__INSTRUCTIONS TO FOLLOW__
Scan the records below for the line containing "amorphous Si0.83Zr0.17O2, ML-r2SCAN+rVV10, a" and the line containing "amorphous B77Si21Al2 oxide, ML-r2SCAN+rVV10, a". Copy both, plus every line between, exactly.

▼

Crystal, Method, Remark, Mass density [g cm⁻³]
amorphous Sn0.43In0.29Ba0.18Ge0.1O1.67, ML-r2SCAN+rVV10, a learned potential made the glass, 6.14
amorphous Si72B18Al10 oxide, ML-r2SCAN+rVV10, a learned potential made the glass, 2.18
amorphous Co69B23Pb8, ML-r2SCAN, a learned potential made the glass, 8.81
amorphous Hf0.78La0.15Al0.07O1.89, ML-r2SCAN+rVV10, a learned potential made the glass, 8.60
amorphous Ga0.61Al0.39O1.5, ML-r2SCAN+rVV10, a learned potential made the glass, 4.48
amorphous Fe0.43Ni0.29B0.28, ML-r2SCAN, a learned potential made the glass, 7.55
amorphous Zr68Y32 oxide, ML-r2SCAN+rVV10, a learned potential made the glass, 5.42
amorphous Si0.09Te0.91, ML-r2SCAN+rVV10, a learned potential made the glass, 5.40
amorphous Hf0.24Ge0.2As0.56, ML-r2SCAN+rVV10, a learned potential made the glass, 7.79
amorphous Hf67P24Ti9 oxide, ML-r2SCAN+rVV10, a learned potential made the glass, 6.91
amorphous Si0.83Zr0.17O2, ML-r2SCAN+rVV10, a learned potential made the glass, 2.64
amorphous Zn0.61La0.21Al0.11W0.07O1.3, ML-r2SCAN+rVV10, a learned potential made the glass, 5.80
amorphous Zr0.67Hf0.33, ML-r2SCAN, a learned potential made the glass, 8.86
amorphous B77Si21Al2 oxide, ML-r2SCAN+rVV10, a learned potential made the glass, 2.05
amorphous Al0.45Si0.31Hf0.24O1.78, ML-r2SCAN+rVV10, a learned potential made the glass, 4.53
amorphous Sr0.47Bi0.29Si0.24O1.38, ML-r2SCAN+rVV10, a learned potential made the glass, 5.44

# Output of a DFT surrogate for materials that may not exist (not first-principles results)

junction between PbHfO$_{3}$ and Ba$_{x}$Sr$_{1-x}$HfO$_{3}$ (x = 0.5) grown on Ba$_{0.5}$Sr$_{0.5}$HfO$_{3}$(001)
functional: an ML model of a dielectric-dependent hybrid + SOC
remark: this method failed a lab check
hole barrier from the first layer into the second: 1.2 eV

▲

__FINISHED EXERCISE__
amorphous Si0.83Zr0.17O2, ML-r2SCAN+rVV10, a learned potential made the glass, 2.64
amorphous Zn0.61La0.21Al0.11W0.07O1.3, ML-r2SCAN+rVV10, a learned potential made the glass, 5.80
amorphous Zr0.67Hf0.33, ML-r2SCAN, a learned potential made the glass, 8.86
amorphous B77Si21Al2 oxide, ML-r2SCAN+rVV10, a learned potential made the glass, 2.05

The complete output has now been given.